• _Activity_: Your output should be the lines from the one that contains "Cu -6.485 7.316 8.985" to the end of the listing, transcribed exactly. Include nothing else.

• _Data extract_:
Relaxed structures: Pmmn Cu3Sn(001) on Fm-3m HfN(100)

3 cells of Cu3Sn(001) on 7 of HfN(100), with [1-10] along [01-3]; the film is strained by +3.7% and −2.0% in the plane and −1.0% along its normal. The learned potential PET-MAD placed the film on the substrate, for up to three pairs of terminations. DFT then relaxed up to 6 Å on each side of the interface, with the rest of the substrate held and the rest of the film rigid, and the same atoms of each slab alone.

The interface (54 Cu, 42 Hf, 42 N and 18 Sn atoms), relaxed in r2SCAN+rVV10:
156
Lattice="3.192 6.3839 0 -9.5759 3.192 0 0 0 40.32" pbc="T T F"
N -9.569 3.192 6.945
N -6.377 3.192 6.945
N -3.185 3.192 6.945
N 0.007 3.192 6.945
N -6.377 6.384 6.945
N -3.185 6.384 6.945
N 0.007 6.384 6.945
Hf -4.783 1.596 7.146
Hf -1.591 1.596 7.146
Hf -7.975 4.788 7.146
Hf -4.783 4.788 7.146
Hf -1.591 4.788 7.146
Hf 1.601 4.788 7.146
Hf -4.783 7.98 7.146
N -4.784 1.595 9.284
N -1.592 1.595 9.284
Hf -9.574 3.191 9.306
Hf -6.382 3.191 9.306
Hf -3.19 3.191 9.306
Hf 0.002 3.191 9.306
N -7.976 4.787 9.284
N -4.784 4.787 9.284
N -1.592 4.787 9.284
N 1.6 4.787 9.284
Hf -6.382 6.383 9.306
Hf -3.19 6.383 9.306
Hf 0.002 6.383 9.306
N -4.784 7.979 9.284
N 0 0 11.557
Hf -4.788 1.596 11.557
Hf -1.596 1.596 11.557
N -6.384 3.192 11.557
N -3.192 3.192 11.557
N 0 3.192 11.557
Hf -7.98 4.788 11.557
Hf -4.788 4.788 11.557
Hf -1.596 4.788 11.557
Hf 1.596 4.788 11.557
N -6.384 6.384 11.557
N -3.192 6.384 11.557
N 0 6.384 11.557
Hf -4.788 7.98 11.557
N -1.599 1.597 13.771
Hf -6.383 3.192 13.845
N -7.983 4.788 13.76
N -4.783 4.791 13.76
N -1.598 4.79 13.783
N 1.593 4.786 13.762
Hf -6.386 6.384 13.843
Hf 0.003 6.385 13.848
Hf 3.188 6.384 13.847
N -4.787 7.98 13.769
N -1.596 7.977 13.774
Hf -3.194 3.187 13.855
Hf -0.005 3.195 13.856
Hf -3.188 6.383 13.854
Hf -7.989 4.789 16.039
Hf -4.782 4.764 16.04
Hf 1.579 4.814 16.043
Hf -4.778 7.989 16.044
Hf -1.612 1.597 16.069
Hf -1.589 4.779 16.076
N -6.384 6.387 16.114
Hf -1.577 7.97 16.076
N -6.382 3.191 16.176
N -3.189 3.192 16.189
N 0 3.191 16.184
N -3.19 6.379 16.159
N -0.007 6.38 16.198
N 3.192 6.383 16.166
N -1.63 1.59 18.239
N -7.984 4.787 18.218
N -4.793 4.779 18.227
N 1.598 4.805 18.236
N -4.776 7.98 18.232
N -4.78 1.598 18.255
N -1.593 4.776 18.313
Hf -6.393 6.406 18.298
Hf -9.561 3.217 18.433
Hf 0.037 3.194 18.449
Hf -3.209 6.35 18.389
Hf -6.398 3.224 18.455
Hf -3.237 3.18 18.496
Hf 0.016 6.364 18.588
Cu -4.797 7.911 20.32
Cu -1.699 4.593 20.534
Sn -1.151 1.746 20.942
Cu 2.449 5.438 21.037
Sn -6.634 5.942 21.103
Sn -2.369 7.186 21.138
Cu -5.949 3.366 21.184
Cu -8.374 3.766 21.312
Cu 0.511 3.827 21.339
Cu -3.519 2.701 21.388
Cu -4.047 5.138 21.36
Cu 0.132 6.346 21.41
Cu -0.646 0.455 23.234
Cu -1.173 3.12 23.204
Cu -1.681 5.724 23.168
Cu -6.412 7.445 23.234
Cu -5.314 2.135 23.326
Cu -5.873 4.779 23.274
Cu -8.339 5.491 23.287
Cu -4.018 6.64 23.613
Cu -2.985 1.27 23.748
Sn -7.772 2.891 23.896
Sn -3.51 3.963 23.949
Sn 0.711 4.965 23.879
Sn -0.861 1.803 25.519
Sn -6.206 6.07 25.516
Sn -1.937 7.116 25.538
Cu -1.403 4.464 25.632
Cu -6.744 8.715 25.635
Cu -5.667 3.416 25.66
Cu -3.285 2.603 26.351
Cu 0.97 3.667 26.351
Cu -8.048 4.202 26.351
Cu -3.792 5.266 26.351
Cu 0.464 6.33 26.351
Cu -4.35 7.923 26.351
Cu -0.625 0.475 27.827
Cu -5.387 2.074 27.827
Cu -1.131 3.138 27.827
Cu -5.945 4.731 27.827
Cu -1.689 5.795 27.827
Cu -6.451 7.394 27.827
Cu -3.007 1.274 28.535
Cu -8.327 5.53 28.535
Cu -4.071 6.595 28.535
Sn -7.794 2.871 28.692
Sn -3.538 3.935 28.692
Sn 0.718 4.999 28.692
Sn -0.878 1.807 30.191
Sn -6.198 6.063 30.191
Sn -1.942 7.127 30.191
Cu -5.668 3.405 30.391
Cu -1.413 4.469 30.391
Cu -6.732 8.725 30.391
Cu -3.3 2.64 31.022
Cu 0.956 3.704 31.022
Cu -8.036 4.166 31.021
Cu -3.78 5.23 31.021
Cu 0.476 6.294 31.021
Cu -4.364 7.96 31.022
Cu -0.612 0.491 32.545
Cu -5.398 2.059 32.543
Cu -1.142 3.123 32.543
Cu -5.932 4.747 32.545
Cu -1.676 5.811 32.545
Cu -6.462 7.379 32.543
Cu -3.006 1.274 33.068
Cu -8.326 5.53 33.068
Cu -4.07 6.594 33.068
Sn -7.794 2.874 33.453
Sn -3.538 3.938 33.453
Sn 0.718 5.002 33.453

The strained slab of Pmmn Cu3Sn(001) alone (54 Cu and 18 Sn atoms), relaxed in r2SCAN+rVV10:
72
Lattice="3.192 6.3839 0 -9.5759 3.192 0 0 0 25.92" pbc="T T F"
Sn -0.92 1.791 6.523
Sn -6.24 6.047 6.523
Sn -1.984 7.111 6.523
Cu -5.708 3.387 6.978
Cu -1.452 4.451 6.978
Cu -6.772 8.707 6.978
Cu -3.316 2.557 7.516
Cu 0.94 3.621 7.516
Cu -8.1 4.217 7.515
Cu -3.844 5.281 7.515
Cu 0.412 6.345 7.515
Cu -4.38 7.877 7.516
Cu -0.676 0.522 8.985
Cu -5.421 1.996 8.985
Cu -1.165 3.06 8.985
Cu -5.996 4.778 8.985
Cu -1.74 5.842 8.985
Cu -6.485 7.316 8.985
Cu -3.049 1.259 9.719
Cu -8.368 5.515 9.719
Cu -4.112 6.579 9.719
Sn -7.836 2.855 9.815
Sn -3.58 3.919 9.815
Sn 0.675 4.983 9.815
Sn -0.921 1.791 11.367
Sn -6.241 6.047 11.367
Sn -1.985 7.111 11.367
Cu -5.709 3.387 11.484
Cu -1.453 4.451 11.484
Cu -6.773 8.707 11.484
Cu -3.327 2.588 12.206
Cu 0.929 3.652 12.206
Cu -8.09 4.186 12.205
Cu -3.834 5.25 12.205
Cu 0.422 6.314 12.205
Cu -4.391 7.908 12.206
Cu -0.667 0.459 13.681
Cu -5.429 2.058 13.682
Cu -1.173 3.122 13.682
Cu -5.987 4.715 13.681
Cu -1.731 5.779 13.681
Cu -6.493 7.378 13.682
Cu -3.049 1.259 14.389
Cu -8.369 5.515 14.389
Cu -4.113 6.579 14.389
Sn -7.836 2.856 14.546
Sn -3.58 3.92 14.546
Sn 0.676 4.984 14.546
Sn -0.92 1.792 16.045
Sn -6.24 6.048 16.045
Sn -1.984 7.112 16.045
Cu -5.71 3.389 16.246
Cu -1.454 4.453 16.246
Cu -6.774 8.709 16.246
Cu -3.342 2.625 16.877
Cu 0.914 3.689 16.877
Cu -8.078 4.151 16.876
Cu -3.822 5.215 16.876
Cu 0.434 6.278 16.876
Cu -4.406 7.945 16.877
Cu -0.654 0.475 18.399
Cu -5.44 2.043 18.397
Cu -1.184 3.107 18.397
Cu -5.974 4.731 18.399
Cu -1.718 5.795 18.399
Cu -6.504 7.363 18.397
Cu -3.048 1.259 18.922
Cu -8.368 5.515 18.922
Cu -4.112 6.579 18.922
Sn -7.836 2.858 19.307
Sn -3.58 3.922 19.307
Sn 0.676 4.986 19.307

• _Task response_:
Cu -6.485 7.316 8.985
Cu -3.049 1.259 9.719
Cu -8.368 5.515 9.719
Cu -4.112 6.579 9.719
Sn -7.836 2.855 9.815
Sn -3.58 3.919 9.815
Sn 0.675 4.983 9.815
Sn -0.921 1.791 11.367
Sn -6.241 6.047 11.367
Sn -1.985 7.111 11.367
Cu -5.709 3.387 11.484
Cu -1.453 4.451 11.484
Cu -6.773 8.707 11.484
Cu -3.327 2.588 12.206
Cu 0.929 3.652 12.206
Cu -8.09 4.186 12.205
Cu -3.834 5.25 12.205
Cu 0.422 6.314 12.205
Cu -4.391 7.908 12.206
Cu -0.667 0.459 13.681
Cu -5.429 2.058 13.682
Cu -1.173 3.122 13.682
Cu -5.987 4.715 13.681
Cu -1.731 5.779 13.681
Cu -6.493 7.378 13.682
Cu -3.049 1.259 14.389
Cu -8.369 5.515 14.389
Cu -4.113 6.579 14.389
Sn -7.836 2.856 14.546
Sn -3.58 3.92 14.546
Sn 0.676 4.984 14.546
Sn -0.92 1.792 16.045
Sn -6.24 6.048 16.045
Sn -1.984 7.112 16.045
Cu -5.71 3.389 16.246
Cu -1.454 4.453 16.246
Cu -6.774 8.709 16.246
Cu -3.342 2.625 16.877
Cu 0.914 3.689 16.877
Cu -8.078 4.151 16.876
Cu -3.822 5.215 16.876
Cu 0.434 6.278 16.876
Cu -4.406 7.945 16.877
Cu -0.654 0.475 18.399
Cu -5.44 2.043 18.397
Cu -1.184 3.107 18.397
Cu -5.974 4.731 18.399
Cu -1.718 5.795 18.399
Cu -6.504 7.363 18.397
Cu -3.048 1.259 18.922
Cu -8.368 5.515 18.922
Cu -4.112 6.579 18.922
Sn -7.836 2.858 19.307
Sn -3.58 3.922 19.307
Sn 0.676 4.986 19.307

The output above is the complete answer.